▶ EXERCISE BRIEF: Beginning with the first line, please return the entries exactly through the line that contains "A: The Schottky barrier to the conduction band is 3.4", and leave out all later lines.
[INPUT MATERIAL Boundary: Start]
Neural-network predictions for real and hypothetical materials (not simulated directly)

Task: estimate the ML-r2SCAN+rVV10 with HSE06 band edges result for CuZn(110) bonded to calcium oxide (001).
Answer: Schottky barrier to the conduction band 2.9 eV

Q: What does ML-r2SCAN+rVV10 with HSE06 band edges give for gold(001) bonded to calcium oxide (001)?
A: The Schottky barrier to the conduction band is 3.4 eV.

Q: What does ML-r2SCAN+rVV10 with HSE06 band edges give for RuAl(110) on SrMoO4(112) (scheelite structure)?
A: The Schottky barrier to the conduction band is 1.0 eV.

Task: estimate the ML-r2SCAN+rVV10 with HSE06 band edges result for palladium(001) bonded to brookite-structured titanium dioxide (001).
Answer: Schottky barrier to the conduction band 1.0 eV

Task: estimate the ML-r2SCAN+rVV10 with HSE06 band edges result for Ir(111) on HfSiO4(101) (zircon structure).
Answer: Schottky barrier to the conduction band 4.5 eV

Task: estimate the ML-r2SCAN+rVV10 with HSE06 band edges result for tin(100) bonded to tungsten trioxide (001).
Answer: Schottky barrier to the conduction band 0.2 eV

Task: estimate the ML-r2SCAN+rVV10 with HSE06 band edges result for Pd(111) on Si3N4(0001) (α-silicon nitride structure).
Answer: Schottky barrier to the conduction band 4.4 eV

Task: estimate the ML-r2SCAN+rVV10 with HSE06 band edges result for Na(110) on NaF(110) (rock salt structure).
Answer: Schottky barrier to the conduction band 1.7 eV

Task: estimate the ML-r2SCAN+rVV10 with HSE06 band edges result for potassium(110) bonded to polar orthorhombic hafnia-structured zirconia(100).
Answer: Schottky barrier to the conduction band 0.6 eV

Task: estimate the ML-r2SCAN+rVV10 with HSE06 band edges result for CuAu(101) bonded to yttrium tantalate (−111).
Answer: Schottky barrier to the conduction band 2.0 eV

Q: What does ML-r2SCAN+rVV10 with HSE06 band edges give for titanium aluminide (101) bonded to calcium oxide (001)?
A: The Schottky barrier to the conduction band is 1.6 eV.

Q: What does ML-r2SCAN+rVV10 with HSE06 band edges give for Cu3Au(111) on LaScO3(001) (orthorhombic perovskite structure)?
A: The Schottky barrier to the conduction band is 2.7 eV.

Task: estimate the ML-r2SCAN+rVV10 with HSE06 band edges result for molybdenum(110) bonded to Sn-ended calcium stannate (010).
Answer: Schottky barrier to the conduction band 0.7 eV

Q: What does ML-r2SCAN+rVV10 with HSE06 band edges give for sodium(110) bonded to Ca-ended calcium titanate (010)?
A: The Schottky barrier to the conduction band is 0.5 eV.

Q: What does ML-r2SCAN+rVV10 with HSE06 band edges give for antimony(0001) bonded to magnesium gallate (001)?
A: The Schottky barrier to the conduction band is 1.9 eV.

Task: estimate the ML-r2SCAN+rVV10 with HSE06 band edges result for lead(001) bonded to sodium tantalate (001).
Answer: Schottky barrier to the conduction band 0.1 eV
[INPUT MATERIAL Boundary: End]
▶ EXERCISE SOLUTION:
Neural-network predictions for real and hypothetical materials (not simulated directly)

Task: estimate the ML-r2SCAN+rVV10 with HSE06 band edges result for CuZn(110) bonded to calcium oxide (001).
Answer: Schottky barrier to the conduction band 2.9 eV

Q: What does ML-r2SCAN+rVV10 with HSE06 band edges give for gold(001) bonded to calcium oxide (001)?
A: The Schottky barrier to the conduction band is 3.4 eV.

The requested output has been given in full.